§ EXERCISE REQUIREMENTS:
Please take the lines from the one holding "of 15.2 10⁻⁶/K." through the one holding "ML-r²SCAN, quasi-harmonic to first order gives cubic CGaLa$_3$" in the data below and copy them exactly.
== == ==
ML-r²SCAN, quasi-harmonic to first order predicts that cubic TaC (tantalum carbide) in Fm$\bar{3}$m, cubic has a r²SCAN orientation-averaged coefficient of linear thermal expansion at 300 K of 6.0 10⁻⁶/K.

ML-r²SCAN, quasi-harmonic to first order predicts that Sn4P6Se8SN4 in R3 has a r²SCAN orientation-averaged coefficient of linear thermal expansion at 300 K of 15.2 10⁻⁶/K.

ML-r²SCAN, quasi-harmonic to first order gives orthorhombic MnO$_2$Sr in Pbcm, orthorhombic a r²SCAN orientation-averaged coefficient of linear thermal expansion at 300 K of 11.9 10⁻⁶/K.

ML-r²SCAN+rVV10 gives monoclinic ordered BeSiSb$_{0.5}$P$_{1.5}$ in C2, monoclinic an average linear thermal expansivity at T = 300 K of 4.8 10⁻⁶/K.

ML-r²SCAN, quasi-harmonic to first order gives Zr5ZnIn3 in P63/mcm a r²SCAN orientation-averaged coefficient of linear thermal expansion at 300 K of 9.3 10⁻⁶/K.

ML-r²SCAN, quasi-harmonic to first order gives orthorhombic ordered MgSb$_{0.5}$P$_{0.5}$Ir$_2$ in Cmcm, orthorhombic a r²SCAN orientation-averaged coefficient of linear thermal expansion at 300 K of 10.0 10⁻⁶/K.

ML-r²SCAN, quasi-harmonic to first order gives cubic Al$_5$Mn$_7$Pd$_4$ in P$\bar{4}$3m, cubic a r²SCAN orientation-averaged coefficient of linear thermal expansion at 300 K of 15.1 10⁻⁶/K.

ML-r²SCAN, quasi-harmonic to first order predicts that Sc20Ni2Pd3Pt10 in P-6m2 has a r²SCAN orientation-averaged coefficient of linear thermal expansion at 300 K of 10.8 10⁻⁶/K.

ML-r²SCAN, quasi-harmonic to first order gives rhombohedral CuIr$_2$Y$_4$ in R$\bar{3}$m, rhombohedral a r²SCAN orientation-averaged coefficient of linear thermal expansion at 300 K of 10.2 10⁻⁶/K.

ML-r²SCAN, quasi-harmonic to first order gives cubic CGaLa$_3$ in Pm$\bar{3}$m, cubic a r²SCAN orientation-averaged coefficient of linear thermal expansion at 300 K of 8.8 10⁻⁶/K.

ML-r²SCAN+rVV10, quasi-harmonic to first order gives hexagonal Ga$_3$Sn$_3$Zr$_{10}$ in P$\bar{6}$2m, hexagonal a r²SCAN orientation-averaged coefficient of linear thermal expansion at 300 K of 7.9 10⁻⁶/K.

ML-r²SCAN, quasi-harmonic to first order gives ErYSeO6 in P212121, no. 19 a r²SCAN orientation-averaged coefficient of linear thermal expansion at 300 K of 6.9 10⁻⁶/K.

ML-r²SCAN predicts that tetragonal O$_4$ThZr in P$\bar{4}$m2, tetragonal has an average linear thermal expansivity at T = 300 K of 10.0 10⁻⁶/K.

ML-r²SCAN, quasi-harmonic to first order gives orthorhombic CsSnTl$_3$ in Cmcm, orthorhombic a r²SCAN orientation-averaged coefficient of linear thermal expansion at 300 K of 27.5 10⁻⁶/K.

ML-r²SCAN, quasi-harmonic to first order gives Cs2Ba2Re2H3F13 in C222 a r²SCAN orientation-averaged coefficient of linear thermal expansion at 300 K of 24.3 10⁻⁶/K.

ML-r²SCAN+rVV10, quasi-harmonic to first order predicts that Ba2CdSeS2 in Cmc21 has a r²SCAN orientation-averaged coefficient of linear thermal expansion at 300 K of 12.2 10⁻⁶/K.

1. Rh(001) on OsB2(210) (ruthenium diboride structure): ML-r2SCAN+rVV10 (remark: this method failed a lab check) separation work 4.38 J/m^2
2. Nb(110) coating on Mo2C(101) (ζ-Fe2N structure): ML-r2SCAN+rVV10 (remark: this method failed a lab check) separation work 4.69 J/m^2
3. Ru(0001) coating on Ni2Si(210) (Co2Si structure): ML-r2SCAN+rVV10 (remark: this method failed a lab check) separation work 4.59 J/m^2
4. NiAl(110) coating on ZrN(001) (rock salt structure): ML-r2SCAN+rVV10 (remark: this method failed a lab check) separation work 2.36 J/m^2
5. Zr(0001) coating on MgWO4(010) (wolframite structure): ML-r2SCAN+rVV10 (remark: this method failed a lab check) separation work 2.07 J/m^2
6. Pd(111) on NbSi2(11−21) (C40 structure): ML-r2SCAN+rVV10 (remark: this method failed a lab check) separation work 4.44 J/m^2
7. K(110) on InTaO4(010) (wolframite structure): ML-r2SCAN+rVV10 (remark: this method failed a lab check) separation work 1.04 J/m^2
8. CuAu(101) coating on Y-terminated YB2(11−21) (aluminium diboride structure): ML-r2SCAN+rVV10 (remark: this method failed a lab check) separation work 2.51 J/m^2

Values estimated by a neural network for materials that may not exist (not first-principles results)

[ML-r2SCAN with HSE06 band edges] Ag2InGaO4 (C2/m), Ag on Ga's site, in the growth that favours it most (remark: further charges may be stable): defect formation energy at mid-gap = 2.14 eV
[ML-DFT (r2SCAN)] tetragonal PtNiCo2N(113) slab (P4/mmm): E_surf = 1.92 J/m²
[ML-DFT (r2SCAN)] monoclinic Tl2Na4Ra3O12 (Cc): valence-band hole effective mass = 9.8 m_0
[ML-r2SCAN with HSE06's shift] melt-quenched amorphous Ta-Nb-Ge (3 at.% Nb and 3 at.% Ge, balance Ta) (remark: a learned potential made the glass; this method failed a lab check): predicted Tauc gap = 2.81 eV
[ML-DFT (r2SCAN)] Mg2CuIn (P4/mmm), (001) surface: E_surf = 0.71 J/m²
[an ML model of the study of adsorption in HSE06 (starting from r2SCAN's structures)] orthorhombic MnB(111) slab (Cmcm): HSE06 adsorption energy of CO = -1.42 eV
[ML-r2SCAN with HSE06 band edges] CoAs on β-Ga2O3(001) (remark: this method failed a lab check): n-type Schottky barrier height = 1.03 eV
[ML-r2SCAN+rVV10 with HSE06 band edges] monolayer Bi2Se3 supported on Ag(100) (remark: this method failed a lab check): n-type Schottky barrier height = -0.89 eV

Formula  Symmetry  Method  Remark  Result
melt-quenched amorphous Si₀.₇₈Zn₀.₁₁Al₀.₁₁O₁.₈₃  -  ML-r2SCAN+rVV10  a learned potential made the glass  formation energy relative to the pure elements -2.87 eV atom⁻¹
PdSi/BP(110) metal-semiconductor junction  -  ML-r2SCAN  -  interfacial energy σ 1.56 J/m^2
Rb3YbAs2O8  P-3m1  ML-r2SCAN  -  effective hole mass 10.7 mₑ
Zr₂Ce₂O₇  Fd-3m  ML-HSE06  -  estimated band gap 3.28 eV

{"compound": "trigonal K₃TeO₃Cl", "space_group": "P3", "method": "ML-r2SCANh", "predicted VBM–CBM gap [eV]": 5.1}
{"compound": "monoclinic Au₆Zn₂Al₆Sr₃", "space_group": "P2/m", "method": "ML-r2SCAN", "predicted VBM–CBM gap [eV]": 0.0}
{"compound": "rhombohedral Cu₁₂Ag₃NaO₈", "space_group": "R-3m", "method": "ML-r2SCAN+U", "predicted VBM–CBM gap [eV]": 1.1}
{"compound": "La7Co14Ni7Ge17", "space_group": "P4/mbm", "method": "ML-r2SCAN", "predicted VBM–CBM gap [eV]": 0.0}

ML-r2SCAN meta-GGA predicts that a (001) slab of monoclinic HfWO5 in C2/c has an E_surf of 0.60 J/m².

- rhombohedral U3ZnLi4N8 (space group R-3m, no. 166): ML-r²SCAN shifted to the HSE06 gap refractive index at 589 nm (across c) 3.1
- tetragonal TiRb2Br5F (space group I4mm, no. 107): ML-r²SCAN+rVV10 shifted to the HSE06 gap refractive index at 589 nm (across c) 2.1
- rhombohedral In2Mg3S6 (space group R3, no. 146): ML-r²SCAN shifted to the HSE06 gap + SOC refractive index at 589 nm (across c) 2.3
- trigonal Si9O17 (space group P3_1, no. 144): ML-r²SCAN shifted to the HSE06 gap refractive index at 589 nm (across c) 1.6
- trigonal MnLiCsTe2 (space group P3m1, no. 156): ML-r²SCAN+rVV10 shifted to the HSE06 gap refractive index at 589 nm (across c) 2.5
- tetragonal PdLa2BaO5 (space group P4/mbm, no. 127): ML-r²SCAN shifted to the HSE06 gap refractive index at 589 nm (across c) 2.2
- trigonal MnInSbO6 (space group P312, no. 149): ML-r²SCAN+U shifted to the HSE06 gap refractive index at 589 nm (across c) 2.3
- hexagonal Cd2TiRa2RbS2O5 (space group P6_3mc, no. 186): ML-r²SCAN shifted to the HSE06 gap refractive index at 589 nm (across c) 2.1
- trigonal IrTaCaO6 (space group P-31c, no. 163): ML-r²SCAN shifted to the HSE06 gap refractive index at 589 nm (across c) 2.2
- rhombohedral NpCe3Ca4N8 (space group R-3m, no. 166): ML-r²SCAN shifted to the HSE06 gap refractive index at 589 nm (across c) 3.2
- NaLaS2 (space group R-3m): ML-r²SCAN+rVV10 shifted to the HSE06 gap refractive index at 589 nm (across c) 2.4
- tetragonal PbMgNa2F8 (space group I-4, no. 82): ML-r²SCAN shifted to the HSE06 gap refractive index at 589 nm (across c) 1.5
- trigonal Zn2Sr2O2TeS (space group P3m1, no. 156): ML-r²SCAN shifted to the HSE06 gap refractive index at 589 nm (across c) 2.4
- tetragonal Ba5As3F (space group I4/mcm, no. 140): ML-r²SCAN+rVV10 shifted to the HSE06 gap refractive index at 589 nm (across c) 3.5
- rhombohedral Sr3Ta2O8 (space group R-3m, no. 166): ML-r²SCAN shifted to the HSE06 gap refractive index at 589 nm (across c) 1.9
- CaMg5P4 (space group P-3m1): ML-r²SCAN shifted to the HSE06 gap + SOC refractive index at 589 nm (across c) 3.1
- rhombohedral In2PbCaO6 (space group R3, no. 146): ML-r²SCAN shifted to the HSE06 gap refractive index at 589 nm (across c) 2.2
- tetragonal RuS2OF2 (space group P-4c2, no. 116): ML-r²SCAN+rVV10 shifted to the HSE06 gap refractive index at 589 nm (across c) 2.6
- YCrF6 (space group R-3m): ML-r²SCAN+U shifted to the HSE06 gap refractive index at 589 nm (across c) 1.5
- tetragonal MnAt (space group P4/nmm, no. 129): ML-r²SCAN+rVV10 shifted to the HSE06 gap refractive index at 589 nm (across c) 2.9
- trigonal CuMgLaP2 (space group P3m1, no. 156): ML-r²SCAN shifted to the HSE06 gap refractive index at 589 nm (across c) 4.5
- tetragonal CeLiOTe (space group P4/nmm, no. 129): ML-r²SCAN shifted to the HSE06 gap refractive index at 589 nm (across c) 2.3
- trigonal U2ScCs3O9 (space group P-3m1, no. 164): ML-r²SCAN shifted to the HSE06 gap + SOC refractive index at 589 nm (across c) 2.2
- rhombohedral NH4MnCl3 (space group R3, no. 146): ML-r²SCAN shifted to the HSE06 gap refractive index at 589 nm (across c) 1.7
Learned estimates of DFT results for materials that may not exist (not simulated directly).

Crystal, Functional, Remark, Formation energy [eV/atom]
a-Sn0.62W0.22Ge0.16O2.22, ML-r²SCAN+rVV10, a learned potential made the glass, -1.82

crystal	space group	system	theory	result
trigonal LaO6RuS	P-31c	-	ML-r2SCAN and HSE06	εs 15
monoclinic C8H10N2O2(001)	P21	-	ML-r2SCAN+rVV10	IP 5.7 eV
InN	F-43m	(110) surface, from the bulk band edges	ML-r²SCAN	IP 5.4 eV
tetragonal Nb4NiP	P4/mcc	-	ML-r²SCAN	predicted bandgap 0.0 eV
== == ==
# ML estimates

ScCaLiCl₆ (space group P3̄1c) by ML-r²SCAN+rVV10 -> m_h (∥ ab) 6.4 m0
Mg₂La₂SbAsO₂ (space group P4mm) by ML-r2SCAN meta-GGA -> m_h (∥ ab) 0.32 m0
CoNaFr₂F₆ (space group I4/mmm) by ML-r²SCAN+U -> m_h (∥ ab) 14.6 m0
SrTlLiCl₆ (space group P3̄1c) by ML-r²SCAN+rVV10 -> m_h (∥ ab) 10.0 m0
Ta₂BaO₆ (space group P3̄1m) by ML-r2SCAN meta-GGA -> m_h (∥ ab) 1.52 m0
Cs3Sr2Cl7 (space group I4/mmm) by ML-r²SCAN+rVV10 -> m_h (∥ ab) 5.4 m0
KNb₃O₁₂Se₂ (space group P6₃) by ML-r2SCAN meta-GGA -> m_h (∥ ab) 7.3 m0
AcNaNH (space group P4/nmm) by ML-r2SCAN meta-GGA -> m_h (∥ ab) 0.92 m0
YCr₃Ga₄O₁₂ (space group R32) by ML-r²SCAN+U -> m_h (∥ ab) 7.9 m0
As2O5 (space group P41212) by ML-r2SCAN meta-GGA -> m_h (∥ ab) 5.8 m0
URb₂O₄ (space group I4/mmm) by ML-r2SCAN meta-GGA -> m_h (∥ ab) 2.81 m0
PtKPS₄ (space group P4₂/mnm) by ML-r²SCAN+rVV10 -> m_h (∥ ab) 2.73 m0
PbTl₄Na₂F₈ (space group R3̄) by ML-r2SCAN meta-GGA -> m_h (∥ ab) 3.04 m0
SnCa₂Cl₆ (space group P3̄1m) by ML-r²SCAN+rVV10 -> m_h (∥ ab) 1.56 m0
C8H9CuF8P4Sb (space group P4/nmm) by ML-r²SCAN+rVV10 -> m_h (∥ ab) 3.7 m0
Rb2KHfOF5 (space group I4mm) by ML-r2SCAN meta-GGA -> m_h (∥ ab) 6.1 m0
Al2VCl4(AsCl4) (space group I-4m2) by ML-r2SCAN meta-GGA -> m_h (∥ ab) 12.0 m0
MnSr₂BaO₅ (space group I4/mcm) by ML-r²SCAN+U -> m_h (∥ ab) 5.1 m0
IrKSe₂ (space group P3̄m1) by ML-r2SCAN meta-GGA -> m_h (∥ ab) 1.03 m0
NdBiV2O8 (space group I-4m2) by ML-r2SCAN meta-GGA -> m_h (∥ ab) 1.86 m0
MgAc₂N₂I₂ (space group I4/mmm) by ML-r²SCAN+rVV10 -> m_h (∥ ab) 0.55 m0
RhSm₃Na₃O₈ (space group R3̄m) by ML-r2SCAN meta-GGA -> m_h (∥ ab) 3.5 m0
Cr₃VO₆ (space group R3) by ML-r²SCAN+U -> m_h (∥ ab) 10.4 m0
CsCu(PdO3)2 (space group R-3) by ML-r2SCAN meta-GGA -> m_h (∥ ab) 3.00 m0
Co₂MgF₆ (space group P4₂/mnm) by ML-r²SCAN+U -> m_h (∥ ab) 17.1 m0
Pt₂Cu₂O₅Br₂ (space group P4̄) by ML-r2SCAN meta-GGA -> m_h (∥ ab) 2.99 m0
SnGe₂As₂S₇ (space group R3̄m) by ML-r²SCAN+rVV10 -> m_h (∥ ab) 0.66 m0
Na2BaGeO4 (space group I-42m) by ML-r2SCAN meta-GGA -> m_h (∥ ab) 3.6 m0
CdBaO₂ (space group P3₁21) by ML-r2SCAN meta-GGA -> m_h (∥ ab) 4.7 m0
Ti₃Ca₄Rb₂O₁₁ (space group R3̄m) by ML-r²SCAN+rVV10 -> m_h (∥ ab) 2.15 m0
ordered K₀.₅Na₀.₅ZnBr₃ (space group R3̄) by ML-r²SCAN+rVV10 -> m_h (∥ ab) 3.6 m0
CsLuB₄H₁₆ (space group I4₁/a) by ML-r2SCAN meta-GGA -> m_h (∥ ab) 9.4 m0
== == ==
§ RESPONSE:
ML-r²SCAN, quasi-harmonic to first order predicts that Sn4P6Se8SN4 in R3 has a r²SCAN orientation-averaged coefficient of linear thermal expansion at 300 K of 15.2 10⁻⁶/K.

ML-r²SCAN, quasi-harmonic to first order gives orthorhombic MnO$_2$Sr in Pbcm, orthorhombic a r²SCAN orientation-averaged coefficient of linear thermal expansion at 300 K of 11.9 10⁻⁶/K.

ML-r²SCAN+rVV10 gives monoclinic ordered BeSiSb$_{0.5}$P$_{1.5}$ in C2, monoclinic an average linear thermal expansivity at T = 300 K of 4.8 10⁻⁶/K.

ML-r²SCAN, quasi-harmonic to first order gives Zr5ZnIn3 in P63/mcm a r²SCAN orientation-averaged coefficient of linear thermal expansion at 300 K of 9.3 10⁻⁶/K.

ML-r²SCAN, quasi-harmonic to first order gives orthorhombic ordered MgSb$_{0.5}$P$_{0.5}$Ir$_2$ in Cmcm, orthorhombic a r²SCAN orientation-averaged coefficient of linear thermal expansion at 300 K of 10.0 10⁻⁶/K.

ML-r²SCAN, quasi-harmonic to first order gives cubic Al$_5$Mn$_7$Pd$_4$ in P$\bar{4}$3m, cubic a r²SCAN orientation-averaged coefficient of linear thermal expansion at 300 K of 15.1 10⁻⁶/K.

ML-r²SCAN, quasi-harmonic to first order predicts that Sc20Ni2Pd3Pt10 in P-6m2 has a r²SCAN orientation-averaged coefficient of linear thermal expansion at 300 K of 10.8 10⁻⁶/K.

ML-r²SCAN, quasi-harmonic to first order gives rhombohedral CuIr$_2$Y$_4$ in R$\bar{3}$m, rhombohedral a r²SCAN orientation-averaged coefficient of linear thermal expansion at 300 K of 10.2 10⁻⁶/K.

ML-r²SCAN, quasi-harmonic to first order gives cubic CGaLa$_3$ in Pm$\bar{3}$m, cubic a r²SCAN orientation-averaged coefficient of linear thermal expansion at 300 K of 8.8 10⁻⁶/K.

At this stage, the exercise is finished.